### AIM OF THE EXERCISE
Count the lines below that carry the word "study". Answer with that number alone.
**** SUPPLIED RECORDS ****
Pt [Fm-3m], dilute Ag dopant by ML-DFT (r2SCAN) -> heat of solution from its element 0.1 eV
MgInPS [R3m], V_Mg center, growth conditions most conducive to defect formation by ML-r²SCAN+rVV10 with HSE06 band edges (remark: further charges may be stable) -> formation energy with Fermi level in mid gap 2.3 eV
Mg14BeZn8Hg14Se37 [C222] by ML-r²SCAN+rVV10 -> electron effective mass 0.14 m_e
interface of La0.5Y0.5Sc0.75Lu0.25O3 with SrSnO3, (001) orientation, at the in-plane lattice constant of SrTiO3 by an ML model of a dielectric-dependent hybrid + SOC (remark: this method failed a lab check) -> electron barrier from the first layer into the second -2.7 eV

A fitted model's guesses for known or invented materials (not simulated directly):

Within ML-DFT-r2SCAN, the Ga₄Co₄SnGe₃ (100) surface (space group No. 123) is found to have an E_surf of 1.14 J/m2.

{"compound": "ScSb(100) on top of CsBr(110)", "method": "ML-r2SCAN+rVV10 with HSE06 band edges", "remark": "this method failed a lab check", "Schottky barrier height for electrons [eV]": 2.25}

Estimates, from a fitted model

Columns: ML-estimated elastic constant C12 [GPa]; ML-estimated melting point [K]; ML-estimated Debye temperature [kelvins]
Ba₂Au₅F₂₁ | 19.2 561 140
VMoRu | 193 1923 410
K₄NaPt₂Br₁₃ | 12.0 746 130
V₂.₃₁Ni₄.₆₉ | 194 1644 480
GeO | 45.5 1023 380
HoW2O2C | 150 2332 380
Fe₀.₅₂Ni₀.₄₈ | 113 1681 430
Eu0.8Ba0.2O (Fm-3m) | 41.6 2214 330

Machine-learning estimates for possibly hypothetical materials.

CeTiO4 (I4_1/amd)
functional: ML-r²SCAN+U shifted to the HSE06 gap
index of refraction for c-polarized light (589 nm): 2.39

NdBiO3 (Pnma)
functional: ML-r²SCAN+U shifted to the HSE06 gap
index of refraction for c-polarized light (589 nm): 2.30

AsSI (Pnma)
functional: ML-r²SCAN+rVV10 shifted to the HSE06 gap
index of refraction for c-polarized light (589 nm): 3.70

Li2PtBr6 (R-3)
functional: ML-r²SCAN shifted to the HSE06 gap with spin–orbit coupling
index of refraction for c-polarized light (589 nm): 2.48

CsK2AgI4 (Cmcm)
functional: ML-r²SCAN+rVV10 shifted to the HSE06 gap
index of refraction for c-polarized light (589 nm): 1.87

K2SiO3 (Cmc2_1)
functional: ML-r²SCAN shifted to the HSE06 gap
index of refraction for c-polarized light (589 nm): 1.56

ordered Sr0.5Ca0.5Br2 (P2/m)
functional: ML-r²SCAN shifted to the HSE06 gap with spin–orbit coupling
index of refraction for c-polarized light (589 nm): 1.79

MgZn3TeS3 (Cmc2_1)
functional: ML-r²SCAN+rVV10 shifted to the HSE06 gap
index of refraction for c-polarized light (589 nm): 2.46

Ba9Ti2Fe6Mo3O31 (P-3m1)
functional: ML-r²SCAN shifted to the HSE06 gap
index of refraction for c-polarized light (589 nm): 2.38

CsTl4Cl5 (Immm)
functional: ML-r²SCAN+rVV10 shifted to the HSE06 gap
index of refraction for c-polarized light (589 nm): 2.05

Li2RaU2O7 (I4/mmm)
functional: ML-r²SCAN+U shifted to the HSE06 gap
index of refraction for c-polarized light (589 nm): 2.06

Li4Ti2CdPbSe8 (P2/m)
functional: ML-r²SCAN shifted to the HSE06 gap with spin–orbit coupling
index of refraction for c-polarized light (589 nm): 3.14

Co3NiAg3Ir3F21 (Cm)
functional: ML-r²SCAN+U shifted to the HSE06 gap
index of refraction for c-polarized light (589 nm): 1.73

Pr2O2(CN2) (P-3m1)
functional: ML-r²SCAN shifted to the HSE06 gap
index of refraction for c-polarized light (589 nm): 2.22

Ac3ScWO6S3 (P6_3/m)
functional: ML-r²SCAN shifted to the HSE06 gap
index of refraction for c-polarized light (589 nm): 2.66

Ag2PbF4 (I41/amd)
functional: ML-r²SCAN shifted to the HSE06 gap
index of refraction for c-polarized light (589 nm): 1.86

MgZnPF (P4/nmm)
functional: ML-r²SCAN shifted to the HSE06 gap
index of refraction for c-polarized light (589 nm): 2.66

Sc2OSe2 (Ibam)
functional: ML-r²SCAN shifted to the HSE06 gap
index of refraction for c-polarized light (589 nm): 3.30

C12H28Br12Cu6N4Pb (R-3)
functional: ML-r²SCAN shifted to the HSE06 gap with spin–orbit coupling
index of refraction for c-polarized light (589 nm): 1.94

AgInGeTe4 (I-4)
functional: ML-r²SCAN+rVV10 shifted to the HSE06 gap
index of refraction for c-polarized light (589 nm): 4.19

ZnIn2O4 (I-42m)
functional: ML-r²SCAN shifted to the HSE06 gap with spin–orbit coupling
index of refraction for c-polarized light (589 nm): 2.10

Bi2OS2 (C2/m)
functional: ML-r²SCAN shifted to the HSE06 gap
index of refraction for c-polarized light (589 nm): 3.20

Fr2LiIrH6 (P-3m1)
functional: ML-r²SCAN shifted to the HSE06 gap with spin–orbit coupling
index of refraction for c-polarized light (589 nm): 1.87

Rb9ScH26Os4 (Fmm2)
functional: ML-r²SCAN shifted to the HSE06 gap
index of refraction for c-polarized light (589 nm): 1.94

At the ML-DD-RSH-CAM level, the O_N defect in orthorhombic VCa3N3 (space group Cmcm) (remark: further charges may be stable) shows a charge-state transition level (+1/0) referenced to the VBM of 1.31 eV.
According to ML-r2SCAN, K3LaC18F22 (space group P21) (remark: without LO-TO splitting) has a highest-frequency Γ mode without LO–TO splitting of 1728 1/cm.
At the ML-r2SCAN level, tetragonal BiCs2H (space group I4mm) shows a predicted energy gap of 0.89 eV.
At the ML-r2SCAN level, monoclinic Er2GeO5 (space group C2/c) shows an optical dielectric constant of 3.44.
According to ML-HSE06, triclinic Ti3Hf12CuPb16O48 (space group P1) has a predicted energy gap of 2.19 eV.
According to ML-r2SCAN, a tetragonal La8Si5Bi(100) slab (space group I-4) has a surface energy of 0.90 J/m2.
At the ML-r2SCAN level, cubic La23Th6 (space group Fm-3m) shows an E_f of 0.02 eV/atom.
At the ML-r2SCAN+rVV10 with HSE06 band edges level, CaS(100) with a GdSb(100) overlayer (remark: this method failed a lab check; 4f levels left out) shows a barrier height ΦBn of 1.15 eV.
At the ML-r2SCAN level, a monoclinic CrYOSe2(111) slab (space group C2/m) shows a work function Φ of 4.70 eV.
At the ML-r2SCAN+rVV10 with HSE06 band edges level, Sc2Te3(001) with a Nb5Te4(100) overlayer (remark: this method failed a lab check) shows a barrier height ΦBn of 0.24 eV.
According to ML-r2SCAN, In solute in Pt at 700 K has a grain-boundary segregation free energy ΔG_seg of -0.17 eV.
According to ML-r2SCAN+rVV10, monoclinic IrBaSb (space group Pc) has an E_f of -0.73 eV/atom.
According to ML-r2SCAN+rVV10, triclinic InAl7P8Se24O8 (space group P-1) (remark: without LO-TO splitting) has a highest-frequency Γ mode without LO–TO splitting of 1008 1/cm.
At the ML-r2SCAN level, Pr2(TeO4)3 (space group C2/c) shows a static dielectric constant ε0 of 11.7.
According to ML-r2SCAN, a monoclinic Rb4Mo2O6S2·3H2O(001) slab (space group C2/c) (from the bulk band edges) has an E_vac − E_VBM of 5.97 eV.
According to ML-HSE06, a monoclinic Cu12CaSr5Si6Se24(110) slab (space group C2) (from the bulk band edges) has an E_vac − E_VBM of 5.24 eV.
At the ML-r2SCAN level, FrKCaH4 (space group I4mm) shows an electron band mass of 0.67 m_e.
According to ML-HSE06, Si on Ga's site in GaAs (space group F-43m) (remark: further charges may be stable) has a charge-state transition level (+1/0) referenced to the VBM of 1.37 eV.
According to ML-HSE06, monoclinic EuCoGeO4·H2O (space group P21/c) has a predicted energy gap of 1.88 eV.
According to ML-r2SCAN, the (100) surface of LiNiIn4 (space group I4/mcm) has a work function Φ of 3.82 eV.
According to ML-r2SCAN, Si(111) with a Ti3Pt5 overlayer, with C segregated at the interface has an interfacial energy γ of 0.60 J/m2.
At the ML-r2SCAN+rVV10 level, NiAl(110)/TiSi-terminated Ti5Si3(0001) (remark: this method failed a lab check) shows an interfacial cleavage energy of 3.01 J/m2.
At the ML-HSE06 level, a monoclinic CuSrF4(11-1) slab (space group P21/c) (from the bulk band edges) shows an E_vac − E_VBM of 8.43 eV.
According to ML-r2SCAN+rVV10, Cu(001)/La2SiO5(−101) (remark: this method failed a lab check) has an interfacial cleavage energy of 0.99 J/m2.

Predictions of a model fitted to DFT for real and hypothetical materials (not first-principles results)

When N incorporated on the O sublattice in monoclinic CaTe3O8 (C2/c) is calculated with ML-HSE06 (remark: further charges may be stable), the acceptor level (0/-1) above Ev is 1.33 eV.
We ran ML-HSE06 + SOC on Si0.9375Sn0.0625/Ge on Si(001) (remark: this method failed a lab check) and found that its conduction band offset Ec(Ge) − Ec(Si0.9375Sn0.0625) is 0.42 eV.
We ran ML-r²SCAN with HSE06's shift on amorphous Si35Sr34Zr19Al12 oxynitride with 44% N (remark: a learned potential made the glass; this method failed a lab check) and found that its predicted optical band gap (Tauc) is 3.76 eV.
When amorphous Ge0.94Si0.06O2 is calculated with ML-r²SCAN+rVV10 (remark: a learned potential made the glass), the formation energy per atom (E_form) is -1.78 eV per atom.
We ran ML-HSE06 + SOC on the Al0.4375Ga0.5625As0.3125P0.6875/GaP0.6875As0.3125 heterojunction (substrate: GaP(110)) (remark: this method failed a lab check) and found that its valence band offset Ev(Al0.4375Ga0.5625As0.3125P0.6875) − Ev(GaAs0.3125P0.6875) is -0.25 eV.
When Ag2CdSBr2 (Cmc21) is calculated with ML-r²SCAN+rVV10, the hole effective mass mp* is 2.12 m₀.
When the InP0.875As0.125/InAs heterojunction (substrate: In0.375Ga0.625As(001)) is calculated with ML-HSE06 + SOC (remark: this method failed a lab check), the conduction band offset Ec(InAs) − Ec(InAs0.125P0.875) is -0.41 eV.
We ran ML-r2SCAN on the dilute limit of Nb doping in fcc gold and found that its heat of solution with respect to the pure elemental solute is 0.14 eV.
****
**** SUPPLIED RECORDS ****
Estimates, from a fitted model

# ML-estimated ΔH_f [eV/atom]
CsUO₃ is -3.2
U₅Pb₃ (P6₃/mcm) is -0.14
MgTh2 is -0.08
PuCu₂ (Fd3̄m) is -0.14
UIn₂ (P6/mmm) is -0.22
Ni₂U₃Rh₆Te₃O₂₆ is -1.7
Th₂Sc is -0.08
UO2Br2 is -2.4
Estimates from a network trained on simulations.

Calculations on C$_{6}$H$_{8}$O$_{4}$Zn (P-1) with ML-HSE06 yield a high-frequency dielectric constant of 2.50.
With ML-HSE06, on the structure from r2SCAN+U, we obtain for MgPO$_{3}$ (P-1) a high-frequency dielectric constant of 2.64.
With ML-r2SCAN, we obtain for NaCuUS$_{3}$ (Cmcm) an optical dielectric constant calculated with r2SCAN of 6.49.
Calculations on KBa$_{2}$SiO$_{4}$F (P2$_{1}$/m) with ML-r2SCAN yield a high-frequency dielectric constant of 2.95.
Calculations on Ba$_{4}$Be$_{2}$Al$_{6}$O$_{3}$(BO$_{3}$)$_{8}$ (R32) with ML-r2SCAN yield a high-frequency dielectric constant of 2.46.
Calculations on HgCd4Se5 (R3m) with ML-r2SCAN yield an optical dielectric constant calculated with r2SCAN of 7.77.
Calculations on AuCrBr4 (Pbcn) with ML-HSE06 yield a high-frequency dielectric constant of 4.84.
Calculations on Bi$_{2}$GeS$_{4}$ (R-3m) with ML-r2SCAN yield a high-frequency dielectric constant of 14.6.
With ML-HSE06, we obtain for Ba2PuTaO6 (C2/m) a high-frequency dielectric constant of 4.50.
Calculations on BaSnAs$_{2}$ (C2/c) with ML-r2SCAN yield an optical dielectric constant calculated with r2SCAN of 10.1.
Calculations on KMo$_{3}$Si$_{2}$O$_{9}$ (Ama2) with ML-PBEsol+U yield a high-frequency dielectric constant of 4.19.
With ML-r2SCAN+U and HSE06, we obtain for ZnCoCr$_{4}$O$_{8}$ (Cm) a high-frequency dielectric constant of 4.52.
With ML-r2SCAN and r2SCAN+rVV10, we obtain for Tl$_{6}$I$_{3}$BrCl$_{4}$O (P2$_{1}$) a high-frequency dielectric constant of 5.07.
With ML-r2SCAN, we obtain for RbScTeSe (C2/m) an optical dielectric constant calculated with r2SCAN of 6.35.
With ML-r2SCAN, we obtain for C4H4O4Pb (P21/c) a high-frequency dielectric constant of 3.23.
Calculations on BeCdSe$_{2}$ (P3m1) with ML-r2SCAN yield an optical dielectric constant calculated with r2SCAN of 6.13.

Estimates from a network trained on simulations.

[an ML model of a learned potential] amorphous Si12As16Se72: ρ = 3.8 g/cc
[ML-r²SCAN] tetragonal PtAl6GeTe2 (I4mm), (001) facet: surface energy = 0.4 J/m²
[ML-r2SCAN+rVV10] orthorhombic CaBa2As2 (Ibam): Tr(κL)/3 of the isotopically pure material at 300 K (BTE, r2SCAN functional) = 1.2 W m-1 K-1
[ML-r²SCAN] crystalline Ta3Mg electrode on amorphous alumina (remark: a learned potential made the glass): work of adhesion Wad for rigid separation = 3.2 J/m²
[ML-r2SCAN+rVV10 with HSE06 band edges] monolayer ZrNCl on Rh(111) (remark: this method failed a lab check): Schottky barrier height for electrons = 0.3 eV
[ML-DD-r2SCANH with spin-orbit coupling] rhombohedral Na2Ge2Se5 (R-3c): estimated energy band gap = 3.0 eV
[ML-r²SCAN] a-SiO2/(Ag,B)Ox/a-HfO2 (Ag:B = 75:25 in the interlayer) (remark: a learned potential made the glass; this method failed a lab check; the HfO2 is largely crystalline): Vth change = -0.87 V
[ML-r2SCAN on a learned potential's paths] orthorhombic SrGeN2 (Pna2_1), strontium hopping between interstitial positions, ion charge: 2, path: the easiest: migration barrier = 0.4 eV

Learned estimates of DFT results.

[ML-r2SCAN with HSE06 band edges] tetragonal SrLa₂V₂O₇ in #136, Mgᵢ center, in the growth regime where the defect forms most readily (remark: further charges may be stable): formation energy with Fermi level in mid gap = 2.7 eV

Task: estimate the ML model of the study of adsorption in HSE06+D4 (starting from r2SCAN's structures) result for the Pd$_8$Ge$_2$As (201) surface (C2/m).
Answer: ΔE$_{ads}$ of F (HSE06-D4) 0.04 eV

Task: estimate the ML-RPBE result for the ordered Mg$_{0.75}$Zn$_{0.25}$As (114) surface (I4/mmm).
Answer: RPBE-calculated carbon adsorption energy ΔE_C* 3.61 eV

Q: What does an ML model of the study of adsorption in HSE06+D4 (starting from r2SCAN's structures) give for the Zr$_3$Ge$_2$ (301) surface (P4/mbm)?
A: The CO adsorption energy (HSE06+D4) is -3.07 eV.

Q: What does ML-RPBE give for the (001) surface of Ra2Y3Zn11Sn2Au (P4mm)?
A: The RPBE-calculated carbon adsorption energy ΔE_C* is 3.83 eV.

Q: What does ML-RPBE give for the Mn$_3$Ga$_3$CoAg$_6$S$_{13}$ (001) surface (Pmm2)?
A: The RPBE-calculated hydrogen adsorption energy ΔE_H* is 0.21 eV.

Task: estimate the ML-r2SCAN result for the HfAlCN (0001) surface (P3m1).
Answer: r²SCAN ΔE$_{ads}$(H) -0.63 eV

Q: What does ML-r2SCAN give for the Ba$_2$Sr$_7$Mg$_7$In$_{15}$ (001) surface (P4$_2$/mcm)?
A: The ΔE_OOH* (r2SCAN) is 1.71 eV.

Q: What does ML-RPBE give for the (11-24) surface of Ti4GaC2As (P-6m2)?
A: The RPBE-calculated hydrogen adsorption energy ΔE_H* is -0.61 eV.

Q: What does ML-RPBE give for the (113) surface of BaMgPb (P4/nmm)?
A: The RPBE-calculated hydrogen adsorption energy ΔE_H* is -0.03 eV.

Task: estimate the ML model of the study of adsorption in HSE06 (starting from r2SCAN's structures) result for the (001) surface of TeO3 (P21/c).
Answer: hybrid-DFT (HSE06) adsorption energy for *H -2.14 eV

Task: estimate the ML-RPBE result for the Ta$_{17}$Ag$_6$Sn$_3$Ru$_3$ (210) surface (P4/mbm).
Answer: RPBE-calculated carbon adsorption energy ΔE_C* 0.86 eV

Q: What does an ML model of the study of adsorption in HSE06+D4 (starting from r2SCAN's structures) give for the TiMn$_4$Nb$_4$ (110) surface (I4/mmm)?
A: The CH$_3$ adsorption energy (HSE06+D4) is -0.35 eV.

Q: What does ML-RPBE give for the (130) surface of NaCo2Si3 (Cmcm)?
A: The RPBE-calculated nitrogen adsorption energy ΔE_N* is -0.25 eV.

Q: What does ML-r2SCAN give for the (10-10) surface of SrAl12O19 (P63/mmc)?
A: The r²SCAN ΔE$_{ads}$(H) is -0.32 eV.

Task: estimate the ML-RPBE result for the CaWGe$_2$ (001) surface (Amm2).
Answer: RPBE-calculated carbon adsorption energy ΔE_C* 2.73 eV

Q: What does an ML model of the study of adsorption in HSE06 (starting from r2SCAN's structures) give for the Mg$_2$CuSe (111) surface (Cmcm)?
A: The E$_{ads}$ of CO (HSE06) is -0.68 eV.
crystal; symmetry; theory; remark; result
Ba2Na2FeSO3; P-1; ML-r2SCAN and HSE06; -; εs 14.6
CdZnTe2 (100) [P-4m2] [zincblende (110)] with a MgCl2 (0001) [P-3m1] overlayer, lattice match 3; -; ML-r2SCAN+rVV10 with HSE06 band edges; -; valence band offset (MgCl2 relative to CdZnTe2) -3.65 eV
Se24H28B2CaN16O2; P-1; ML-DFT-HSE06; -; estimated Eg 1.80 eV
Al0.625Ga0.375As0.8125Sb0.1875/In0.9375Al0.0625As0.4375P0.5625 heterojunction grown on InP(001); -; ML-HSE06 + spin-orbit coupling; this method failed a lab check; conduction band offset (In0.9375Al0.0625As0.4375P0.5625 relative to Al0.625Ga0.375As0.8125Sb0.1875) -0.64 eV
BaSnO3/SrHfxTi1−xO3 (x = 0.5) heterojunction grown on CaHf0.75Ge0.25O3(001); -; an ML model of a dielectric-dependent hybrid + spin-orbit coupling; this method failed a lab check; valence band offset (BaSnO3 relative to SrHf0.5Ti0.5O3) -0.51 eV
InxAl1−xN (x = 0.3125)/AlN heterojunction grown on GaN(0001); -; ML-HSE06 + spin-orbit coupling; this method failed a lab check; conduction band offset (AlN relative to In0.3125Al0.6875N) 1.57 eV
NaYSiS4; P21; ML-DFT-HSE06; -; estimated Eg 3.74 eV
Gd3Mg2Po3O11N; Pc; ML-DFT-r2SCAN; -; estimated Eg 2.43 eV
****
**** SUPPLIED RECORDS ****
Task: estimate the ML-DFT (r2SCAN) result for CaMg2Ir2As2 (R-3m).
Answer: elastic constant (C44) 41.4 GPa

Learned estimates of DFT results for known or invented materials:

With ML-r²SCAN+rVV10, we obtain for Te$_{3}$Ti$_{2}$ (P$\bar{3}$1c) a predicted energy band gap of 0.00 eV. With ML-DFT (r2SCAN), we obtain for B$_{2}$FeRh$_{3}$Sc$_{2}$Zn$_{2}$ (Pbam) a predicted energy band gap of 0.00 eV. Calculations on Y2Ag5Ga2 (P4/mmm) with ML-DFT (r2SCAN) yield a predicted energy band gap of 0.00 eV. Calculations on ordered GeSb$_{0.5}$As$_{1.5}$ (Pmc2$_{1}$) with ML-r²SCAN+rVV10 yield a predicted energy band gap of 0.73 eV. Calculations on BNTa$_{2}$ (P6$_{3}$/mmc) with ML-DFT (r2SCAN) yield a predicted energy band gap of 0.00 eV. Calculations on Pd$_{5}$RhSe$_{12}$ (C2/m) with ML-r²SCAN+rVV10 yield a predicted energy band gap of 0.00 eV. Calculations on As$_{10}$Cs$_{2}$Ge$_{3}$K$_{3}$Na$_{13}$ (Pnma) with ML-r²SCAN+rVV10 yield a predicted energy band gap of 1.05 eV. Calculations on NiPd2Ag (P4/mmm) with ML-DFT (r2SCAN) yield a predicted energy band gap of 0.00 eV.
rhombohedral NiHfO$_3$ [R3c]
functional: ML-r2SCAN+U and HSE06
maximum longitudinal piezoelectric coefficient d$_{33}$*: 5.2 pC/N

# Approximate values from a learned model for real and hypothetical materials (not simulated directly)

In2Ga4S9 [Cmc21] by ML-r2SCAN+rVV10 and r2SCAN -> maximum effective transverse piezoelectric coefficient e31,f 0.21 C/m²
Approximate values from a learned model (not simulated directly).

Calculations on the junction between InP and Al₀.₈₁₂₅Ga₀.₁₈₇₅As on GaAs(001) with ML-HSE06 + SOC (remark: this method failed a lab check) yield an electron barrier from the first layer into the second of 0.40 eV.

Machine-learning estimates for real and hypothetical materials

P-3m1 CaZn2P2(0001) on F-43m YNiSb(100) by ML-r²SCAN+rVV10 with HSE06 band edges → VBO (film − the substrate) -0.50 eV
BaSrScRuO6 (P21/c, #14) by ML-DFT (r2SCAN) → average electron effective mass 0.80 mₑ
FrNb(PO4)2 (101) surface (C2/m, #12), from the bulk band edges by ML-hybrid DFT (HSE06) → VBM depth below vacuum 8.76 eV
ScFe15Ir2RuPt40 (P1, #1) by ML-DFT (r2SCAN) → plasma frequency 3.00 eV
****
### SOLVED PROBLEM
5